» Description of the task
What you hand back must match the listing exactly.

##########

ML-r²SCAN+rVV10 predicts that Pnnm FeAs2(010) on top of P4/mmm TiAl(101) (remark: this method failed a lab check) has a separation work of 2.71 J m⁻².

ML-r²SCAN+rVV10 gives Fm-3m PbS(100) on R-3m RbTbS2(10-11) (remark: this method failed a lab check) a separation work of 0.40 J m⁻².

ML-r²SCAN+rVV10 gives Cmcm BaPd(010) on top of Cmc2_1 Al4CO4(110) (remark: this method failed a lab check) a separation work of 1.20 J m⁻².

ML-r²SCAN+rVV10 gives Pnma Ni2Si(001) on top of I4mm Pb2ZrTiO6(100) [perovskite (110)] (remark: this method failed a lab check) a separation work of 1.95 J m⁻².

ML-r²SCAN+rVV10 predicts that Fm-3m BaF2(110) on top of F-43m BeTe(111)A, lattice match 3 (remark: this method failed a lab check) has a separation work of 1.02 J m⁻².

ML-r²SCAN+rVV10 gives P6_3/mmc Ta2GaC(0001) on top of Fm-3m ZrN(100) (remark: this method failed a lab check) a separation work of 2.97 J m⁻².

ML-r²SCAN+rVV10 predicts that R-3m Ge4As2Te7(0001) on top of P4_2/mnm MoO2(101) (remark: this method failed a lab check) has a separation work of 0.77 J m⁻².

ML-r²SCAN+rVV10 gives P2_1/m Ir4Si5(001) on top of I-42d ZnSnAs2(101) (remark: this method failed a lab check) a separation work of 1.72 J m⁻².

ML-r²SCAN+rVV10 predicts that P4_2/mnm RuO2(100) on top of P2_12_12_1 BaGeO3(001) (remark: this method failed a lab check) has a separation work of 0.93 J m⁻².

ML-r²SCAN+rVV10 predicts that Fd-3m La2Zr2O7(110) on P2/c ScTaO4(110) (remark: this method failed a lab check) has a separation work of 1.52 J m⁻².

ML-r²SCAN+rVV10 gives Pbcm CaNb2O4(100) on top of Pnma Ni2Si(001) (remark: this method failed a lab check) a separation work of 1.89 J m⁻².

ML-r²SCAN+rVV10 predicts that Fm-3m GdSb(100) on top of Fm-3m TaN(100), lattice match 2 (remark: this method failed a lab check) has a separation work of 1.26 J m⁻².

##########

» Completed exercise
ML-r²SCAN+rVV10 predicts that Pnnm FeAs2(010) on top of P4/mmm TiAl(101) (remark: this method failed a lab check) has a separation work of 2.71 J m⁻².

ML-r²SCAN+rVV10 gives Fm-3m PbS(100) on R-3m RbTbS2(10-11) (remark: this method failed a lab check) a separation work of 0.40 J m⁻².

ML-r²SCAN+rVV10 gives Cmcm BaPd(010) on top of Cmc2_1 Al4CO4(110) (remark: this method failed a lab check) a separation work of 1.20 J m⁻².

ML-r²SCAN+rVV10 gives Pnma Ni2Si(001) on top of I4mm Pb2ZrTiO6(100) [perovskite (110)] (remark: this method failed a lab check) a separation work of 1.95 J m⁻².

ML-r²SCAN+rVV10 predicts that Fm-3m BaF2(110) on top of F-43m BeTe(111)A, lattice match 3 (remark: this method failed a lab check) has a separation work of 1.02 J m⁻².

ML-r²SCAN+rVV10 gives P6_3/mmc Ta2GaC(0001) on top of Fm-3m ZrN(100) (remark: this method failed a lab check) a separation work of 2.97 J m⁻².

ML-r²SCAN+rVV10 predicts that R-3m Ge4As2Te7(0001) on top of P4_2/mnm MoO2(101) (remark: this method failed a lab check) has a separation work of 0.77 J m⁻².

ML-r²SCAN+rVV10 gives P2_1/m Ir4Si5(001) on top of I-42d ZnSnAs2(101) (remark: this method failed a lab check) a separation work of 1.72 J m⁻².

ML-r²SCAN+rVV10 predicts that P4_2/mnm RuO2(100) on top of P2_12_12_1 BaGeO3(001) (remark: this method failed a lab check) has a separation work of 0.93 J m⁻².

ML-r²SCAN+rVV10 predicts that Fd-3m La2Zr2O7(110) on P2/c ScTaO4(110) (remark: this method failed a lab check) has a separation work of 1.52 J m⁻².

ML-r²SCAN+rVV10 gives Pbcm CaNb2O4(100) on top of Pnma Ni2Si(001) (remark: this method failed a lab check) a separation work of 1.89 J m⁻².

ML-r²SCAN+rVV10 predicts that Fm-3m GdSb(100) on top of Fm-3m TaN(100), lattice match 2 (remark: this method failed a lab check) has a separation work of 1.26 J m⁻².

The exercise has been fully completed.